#### Exercise objective:
Your task is to repeat exactly the lines below between the line holding "Calculations on amorphous HfO2-MgO-TiO2" and the line holding "With ML-r2SCAN+rVV10, we obtain for amorphous Ge56Se44", inclusive, and only those.

#### Recorded data:
Learned estimates of DFT results for real and hypothetical materials (not first-principles results)

Calculations on amorphous Ge54Bi26Se20 with ML-r2SCAN+rVV10 (remark: a learned potential made the glass) yield a volumetric mass density of 6.0 g/cc.

With ML-r2SCAN+rVV10, we obtain for amorphous Se73Ga27 (remark: a learned potential made the glass) a volumetric mass density of 4.5 g/cc.

With ML-r2SCAN+rVV10, we obtain for amorphous B2O3-P2O5 (25 mol% P2O5, balance B2O3) (remark: a learned potential made the glass) a volumetric mass density of 2.2 g/cc.

With ML-r2SCAN+rVV10, we obtain for amorphous Sr0.43Hf0.29Zr0.28O0.97N0.4 (remark: a learned potential made the glass) a volumetric mass density of 6.1 g/cc.

Calculations on amorphous B48Fe43Cr9 with ML-r2SCAN (remark: a learned potential made the glass) yield a volumetric mass density of 6.6 g/cc.

With ML-r2SCAN+rVV10, we obtain for amorphous Se60Sb22P18 (remark: a learned potential made the glass) a volumetric mass density of 4.6 g/cc.

With ML-r2SCAN+rVV10, we obtain for amorphous Al51Zr23Sc17La9 oxide (remark: a learned potential made the glass) a volumetric mass density of 4.3 g/cc.

With ML-r2SCAN+rVV10, we obtain for amorphous Al2O3-MgO (43.9 mol% Al2O3, balance MgO) (remark: a learned potential made the glass) a volumetric mass density of 3.0 g/cc.

Calculations on amorphous Al0.83La0.12Sc0.05O1.5 with ML-r2SCAN+rVV10 (remark: a learned potential made the glass) yield a volumetric mass density of 3.7 g/cc.

With ML-r2SCAN+rVV10, we obtain for amorphous Y2O3-doped HfO2 (8.7 mol% Y2O3) (remark: a learned potential made the glass) a volumetric mass density of 8.9 g/cc.

With ML-r2SCAN+rVV10, we obtain for amorphous Sb55Ga24Zn21 oxide (remark: a learned potential made the glass) a volumetric mass density of 5.9 g/cc.

Calculations on amorphous HfO2-MgO-TiO2 (25 mol% MgO and 15 mol% TiO2, balance HfO2) with ML-r2SCAN+rVV10 (remark: a learned potential made the glass) yield a volumetric mass density of 7.5 g/cc.

Calculations on amorphous As46Se37Si17 with ML-r2SCAN+rVV10 (remark: a learned potential made the glass) yield a volumetric mass density of 4.0 g/cc.

Calculations on amorphous MgO-SiO2 (42 mol% SiO2, balance MgO) with ML-r2SCAN+rVV10 (remark: a learned potential made the glass) yield a volumetric mass density of 2.8 g/cc.

With ML-r2SCAN+rVV10, we obtain for amorphous Al2O3-WO3 (38.9 mol% Al2O3, balance WO3) (remark: a learned potential made the glass) a volumetric mass density of 4.7 g/cc.

With ML-r2SCAN+rVV10, we obtain for amorphous ZnO-In2O3-Ga2O3-SnO2 (16.8 mol% In2O3, 16.8 mol% SnO2 and 12.3 mol% Ga2O3, balance ZnO) (remark: a learned potential made the glass) a volumetric mass density of 6.1 g/cc.

Calculations on amorphous In0.2S0.8 with ML-r2SCAN+rVV10 (remark: a learned potential made the glass) yield a volumetric mass density of 3.2 g/cc.

With ML-r2SCAN+rVV10, we obtain for amorphous B0.68Zr0.32O0.54N0.75 (remark: a learned potential made the glass) a volumetric mass density of 3.6 g/cc.

With ML-r2SCAN, we obtain for amorphous Co47Fe26B15P12 (remark: a learned potential made the glass) a volumetric mass density of 7.7 g/cc.

With ML-r2SCAN+rVV10, we obtain for amorphous Sb41Ge24Se35 (remark: a learned potential made the glass) a volumetric mass density of 5.4 g/cc.

Calculations on amorphous Sn74As23Al3 oxide with ML-r2SCAN+rVV10 (remark: a learned potential made the glass) yield a volumetric mass density of 6.0 g/cc.

Calculations on amorphous Si0.8Ta0.2O1.58N0.35 with ML-r2SCAN+rVV10 (remark: a learned potential made the glass) yield a volumetric mass density of 3.6 g/cc.

With ML-r2SCAN+rVV10, we obtain for amorphous Ge56Se44 (remark: a learned potential made the glass) a volumetric mass density of 4.8 g/cc.

Calculations on amorphous B42Li31Si27 oxide with ML-r2SCAN+rVV10 (remark: a learned potential made the glass) yield a volumetric mass density of 2.2 g/cc.

Calculations on amorphous Sc2O3-SiO2-P2O5 (41.2 mol% Sc2O3 and 11.5 mol% P2O5, balance SiO2) with ML-r2SCAN+rVV10 (remark: a learned potential made the glass) yield a volumetric mass density of 3.1 g/cc.

With ML-r2SCAN+rVV10, we obtain for amorphous HfO2-La2O3-Al2O3 (19 mol% La2O3 and 17 mol% Al2O3, balance HfO2) (remark: a learned potential made the glass) a volumetric mass density of 7.2 g/cc.

Calculations on amorphous HfO2/TiO2-doped Ta2O5 (14 mol% HfO2 and 10.5 mol% TiO2) with ML-r2SCAN+rVV10 (remark: a learned potential made the glass) yield a volumetric mass density of 7.5 g/cc.

Calculations on amorphous Co53Ga29B18 with ML-r2SCAN (remark: a learned potential made the glass) yield a volumetric mass density of 8.1 g/cc.

With ML-r2SCAN+rVV10, we obtain for amorphous Al45Fe34Si21 oxynitride with 9% N (remark: a learned potential made the glass) a volumetric mass density of 3.6 g/cc.

Calculations on amorphous TeO2-ZnO-SnO2 (21 mol% ZnO and 20 mol% SnO2, balance TeO2) with ML-r2SCAN+rVV10 (remark: a learned potential made the glass) yield a volumetric mass density of 5.7 g/cc.

Calculations on amorphous ZnO-GeO2-Nb2O5-In2O3 (26.7 mol% GeO2, 12.2 mol% Nb2O5 and 4.1 mol% In2O3, balance ZnO) with ML-r2SCAN+rVV10 (remark: a learned potential made the glass) yield a volumetric mass density of 5.2 g/cc.

Calculations on amorphous Nb0.89Zr0.11O1.2N0.83 with ML-r2SCAN+rVV10 (remark: a learned potential made the glass) yield a volumetric mass density of 5.1 g/cc.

#### Solution to this task:
Calculations on amorphous HfO2-MgO-TiO2 (25 mol% MgO and 15 mol% TiO2, balance HfO2) with ML-r2SCAN+rVV10 (remark: a learned potential made the glass) yield a volumetric mass density of 7.5 g/cc.

Calculations on amorphous As46Se37Si17 with ML-r2SCAN+rVV10 (remark: a learned potential made the glass) yield a volumetric mass density of 4.0 g/cc.

Calculations on amorphous MgO-SiO2 (42 mol% SiO2, balance MgO) with ML-r2SCAN+rVV10 (remark: a learned potential made the glass) yield a volumetric mass density of 2.8 g/cc.

With ML-r2SCAN+rVV10, we obtain for amorphous Al2O3-WO3 (38.9 mol% Al2O3, balance WO3) (remark: a learned potential made the glass) a volumetric mass density of 4.7 g/cc.

With ML-r2SCAN+rVV10, we obtain for amorphous ZnO-In2O3-Ga2O3-SnO2 (16.8 mol% In2O3, 16.8 mol% SnO2 and 12.3 mol% Ga2O3, balance ZnO) (remark: a learned potential made the glass) a volumetric mass density of 6.1 g/cc.

Calculations on amorphous In0.2S0.8 with ML-r2SCAN+rVV10 (remark: a learned potential made the glass) yield a volumetric mass density of 3.2 g/cc.

With ML-r2SCAN+rVV10, we obtain for amorphous B0.68Zr0.32O0.54N0.75 (remark: a learned potential made the glass) a volumetric mass density of 3.6 g/cc.

With ML-r2SCAN, we obtain for amorphous Co47Fe26B15P12 (remark: a learned potential made the glass) a volumetric mass density of 7.7 g/cc.

With ML-r2SCAN+rVV10, we obtain for amorphous Sb41Ge24Se35 (remark: a learned potential made the glass) a volumetric mass density of 5.4 g/cc.

Calculations on amorphous Sn74As23Al3 oxide with ML-r2SCAN+rVV10 (remark: a learned potential made the glass) yield a volumetric mass density of 6.0 g/cc.

Calculations on amorphous Si0.8Ta0.2O1.58N0.35 with ML-r2SCAN+rVV10 (remark: a learned potential made the glass) yield a volumetric mass density of 3.6 g/cc.

With ML-r2SCAN+rVV10, we obtain for amorphous Ge56Se44 (remark: a learned potential made the glass) a volumetric mass density of 4.8 g/cc.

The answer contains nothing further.